■ **Exercise instructions**: Return exactly the lines below, starting with the one that has "Si 1.149 -1.811 1.725" and going on through the one that has "Si 1.223 -1.854 1.717".

■ **Records from a data collection**:
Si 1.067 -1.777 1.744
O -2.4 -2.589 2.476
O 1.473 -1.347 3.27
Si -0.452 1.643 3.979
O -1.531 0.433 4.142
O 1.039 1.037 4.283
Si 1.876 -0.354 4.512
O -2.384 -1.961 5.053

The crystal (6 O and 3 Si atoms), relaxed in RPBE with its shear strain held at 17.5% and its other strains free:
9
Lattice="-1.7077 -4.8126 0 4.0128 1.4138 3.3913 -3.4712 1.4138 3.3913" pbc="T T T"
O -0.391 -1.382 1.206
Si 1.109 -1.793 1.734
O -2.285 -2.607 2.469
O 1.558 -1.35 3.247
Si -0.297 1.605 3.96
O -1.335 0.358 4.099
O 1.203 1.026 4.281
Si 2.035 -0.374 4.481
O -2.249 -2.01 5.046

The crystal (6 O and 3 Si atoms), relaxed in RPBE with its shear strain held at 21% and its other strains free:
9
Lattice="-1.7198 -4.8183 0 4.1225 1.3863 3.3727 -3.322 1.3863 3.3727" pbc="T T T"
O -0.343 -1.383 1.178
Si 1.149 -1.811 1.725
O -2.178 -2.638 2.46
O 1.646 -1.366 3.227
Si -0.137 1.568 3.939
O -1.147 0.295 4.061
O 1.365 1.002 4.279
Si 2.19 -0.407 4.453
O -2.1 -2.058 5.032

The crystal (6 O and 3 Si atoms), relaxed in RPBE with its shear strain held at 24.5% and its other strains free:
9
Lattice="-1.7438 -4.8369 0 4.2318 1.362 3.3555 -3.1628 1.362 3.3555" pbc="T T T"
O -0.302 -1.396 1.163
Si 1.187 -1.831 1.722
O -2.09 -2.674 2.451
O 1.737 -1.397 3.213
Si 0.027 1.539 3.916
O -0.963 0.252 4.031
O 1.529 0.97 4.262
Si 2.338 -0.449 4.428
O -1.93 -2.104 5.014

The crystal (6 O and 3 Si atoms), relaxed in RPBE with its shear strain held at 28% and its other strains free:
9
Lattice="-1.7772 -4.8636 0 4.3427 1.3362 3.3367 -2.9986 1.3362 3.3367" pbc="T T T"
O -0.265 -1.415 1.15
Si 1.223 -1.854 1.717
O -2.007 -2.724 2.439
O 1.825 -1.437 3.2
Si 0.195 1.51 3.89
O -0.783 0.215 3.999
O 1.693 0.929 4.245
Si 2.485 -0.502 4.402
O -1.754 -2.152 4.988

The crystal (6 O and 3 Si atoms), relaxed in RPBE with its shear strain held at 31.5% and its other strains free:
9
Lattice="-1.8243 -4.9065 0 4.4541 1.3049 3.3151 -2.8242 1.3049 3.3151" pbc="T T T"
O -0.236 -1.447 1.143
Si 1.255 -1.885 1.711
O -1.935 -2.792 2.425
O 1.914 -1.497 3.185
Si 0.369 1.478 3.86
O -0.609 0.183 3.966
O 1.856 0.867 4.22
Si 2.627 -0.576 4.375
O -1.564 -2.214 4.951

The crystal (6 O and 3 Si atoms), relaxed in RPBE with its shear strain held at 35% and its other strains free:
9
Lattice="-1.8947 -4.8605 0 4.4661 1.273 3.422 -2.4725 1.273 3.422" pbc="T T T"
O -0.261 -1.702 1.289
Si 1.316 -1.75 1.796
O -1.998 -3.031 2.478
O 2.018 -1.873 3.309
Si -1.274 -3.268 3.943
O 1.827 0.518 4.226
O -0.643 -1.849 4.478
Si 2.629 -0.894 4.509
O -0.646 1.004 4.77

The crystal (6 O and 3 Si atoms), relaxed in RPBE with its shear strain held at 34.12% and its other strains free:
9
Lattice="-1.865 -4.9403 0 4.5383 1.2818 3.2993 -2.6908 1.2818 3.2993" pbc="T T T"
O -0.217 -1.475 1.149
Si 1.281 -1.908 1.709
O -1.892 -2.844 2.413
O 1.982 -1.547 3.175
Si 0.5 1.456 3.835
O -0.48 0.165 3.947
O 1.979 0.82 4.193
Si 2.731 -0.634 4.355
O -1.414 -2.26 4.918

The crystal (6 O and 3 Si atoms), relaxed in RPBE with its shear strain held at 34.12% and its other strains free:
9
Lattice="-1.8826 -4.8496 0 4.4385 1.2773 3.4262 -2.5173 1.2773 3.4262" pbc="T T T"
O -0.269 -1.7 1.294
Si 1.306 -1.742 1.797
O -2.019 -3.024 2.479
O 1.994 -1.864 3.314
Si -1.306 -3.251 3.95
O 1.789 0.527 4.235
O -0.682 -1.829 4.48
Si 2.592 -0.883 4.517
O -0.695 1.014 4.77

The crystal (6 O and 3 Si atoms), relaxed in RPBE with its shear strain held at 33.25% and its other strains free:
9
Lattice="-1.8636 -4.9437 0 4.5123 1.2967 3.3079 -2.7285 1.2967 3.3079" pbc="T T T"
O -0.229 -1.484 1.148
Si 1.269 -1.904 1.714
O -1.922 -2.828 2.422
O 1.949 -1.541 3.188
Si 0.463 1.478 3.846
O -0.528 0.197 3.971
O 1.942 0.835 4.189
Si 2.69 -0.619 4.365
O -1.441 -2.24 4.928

■ **Output**:
Si 1.149 -1.811 1.725
O -2.178 -2.638 2.46
O 1.646 -1.366 3.227
Si -0.137 1.568 3.939
O -1.147 0.295 4.061
O 1.365 1.002 4.279
Si 2.19 -0.407 4.453
O -2.1 -2.058 5.032

The crystal (6 O and 3 Si atoms), relaxed in RPBE with its shear strain held at 24.5% and its other strains free:
9
Lattice="-1.7438 -4.8369 0 4.2318 1.362 3.3555 -3.1628 1.362 3.3555" pbc="T T T"
O -0.302 -1.396 1.163
Si 1.187 -1.831 1.722
O -2.09 -2.674 2.451
O 1.737 -1.397 3.213
Si 0.027 1.539 3.916
O -0.963 0.252 4.031
O 1.529 0.97 4.262
Si 2.338 -0.449 4.428
O -1.93 -2.104 5.014

The crystal (6 O and 3 Si atoms), relaxed in RPBE with its shear strain held at 28% and its other strains free:
9
Lattice="-1.7772 -4.8636 0 4.3427 1.3362 3.3367 -2.9986 1.3362 3.3367" pbc="T T T"
O -0.265 -1.415 1.15
Si 1.223 -1.854 1.717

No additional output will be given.